◆ Instructions to follow
Down to the last line, repeat the data below exactly.

=== Records shown ===

InSc2YO [P4/mmm, no. 123], (101) face, outermost layer a half-occupied layer of YSc, subsurface ScInO by r²SCAN → outer atoms move out from slab middle (Y) 0.08 Å, outer atoms move out from slab middle (Sc) -0.17 Å
ZnRhRuTa [F-43m, no. 216], (110) face, outermost layer ZnRhRuTa, subsurface ZnRhRuTa by r²SCAN → outer atoms move out from slab middle (Ta) -0.11 Å, outer atoms move out from slab middle (Ru) -0.08 Å, outer atoms move out from slab middle (Rh) -0.08 Å, outer atoms move out from slab middle (Zn) 0.24 Å
Al3PdCa2 [P63/mmc, no. 194], (10-11) face, outermost layer a half-occupied layer of Pd, subsurface Al by r²SCAN → outer atoms move out from slab middle (Pd) -0.50 Å
Ba3CO3Cl4 [Pnma, no. 62], (010) face, outermost layer Cl, subsurface Ba and O by r²SCAN → outer atoms move out from slab middle (Cl) 0.26 Å
MnLaSbO [P4/nmm, no. 129], (101) face, outermost layer La, subsurface MnO by r²SCAN → outer atoms move out from slab middle (La) -0.31 Å
BaSbSe2F [P-1], (012) surface, ending in SbSe (out of SbSe2) over Se (out of SbSe2) and Ba by r2SCAN+rVV10 → outer atoms move out from slab middle (Sb) -0.07 Å, outer atoms move out from slab middle (Se) -0.04 Å
ErBa2Cl7 [P21/c, no. 14], (001) face, outermost layer Cl, subsurface Ba, Cl and Cl by r2SCAN+rVV10 → outer atoms move out from slab middle (Cl) -0.06 Å
Sr2NbN3 [C2/c], (010) surface, ending in 2 Sr over 2 N by r²SCAN → outer atoms move out from slab middle (Sr) -0.15 Å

===

◆ Response
InSc2YO [P4/mmm, no. 123], (101) face, outermost layer a half-occupied layer of YSc, subsurface ScInO by r²SCAN → outer atoms move out from slab middle (Y) 0.08 Å, outer atoms move out from slab middle (Sc) -0.17 Å
ZnRhRuTa [F-43m, no. 216], (110) face, outermost layer ZnRhRuTa, subsurface ZnRhRuTa by r²SCAN → outer atoms move out from slab middle (Ta) -0.11 Å, outer atoms move out from slab middle (Ru) -0.08 Å, outer atoms move out from slab middle (Rh) -0.08 Å, outer atoms move out from slab middle (Zn) 0.24 Å
Al3PdCa2 [P63/mmc, no. 194], (10-11) face, outermost layer a half-occupied layer of Pd, subsurface Al by r²SCAN → outer atoms move out from slab middle (Pd) -0.50 Å
Ba3CO3Cl4 [Pnma, no. 62], (010) face, outermost layer Cl, subsurface Ba and O by r²SCAN → outer atoms move out from slab middle (Cl) 0.26 Å
MnLaSbO [P4/nmm, no. 129], (101) face, outermost layer La, subsurface MnO by r²SCAN → outer atoms move out from slab middle (La) -0.31 Å
BaSbSe2F [P-1], (012) surface, ending in SbSe (out of SbSe2) over Se (out of SbSe2) and Ba by r2SCAN+rVV10 → outer atoms move out from slab middle (Sb) -0.07 Å, outer atoms move out from slab middle (Se) -0.04 Å
ErBa2Cl7 [P21/c, no. 14], (001) face, outermost layer Cl, subsurface Ba, Cl and Cl by r2SCAN+rVV10 → outer atoms move out from slab middle (Cl) -0.06 Å
Sr2NbN3 [C2/c], (010) surface, ending in 2 Sr over 2 N by r²SCAN → outer atoms move out from slab middle (Sr) -0.15 Å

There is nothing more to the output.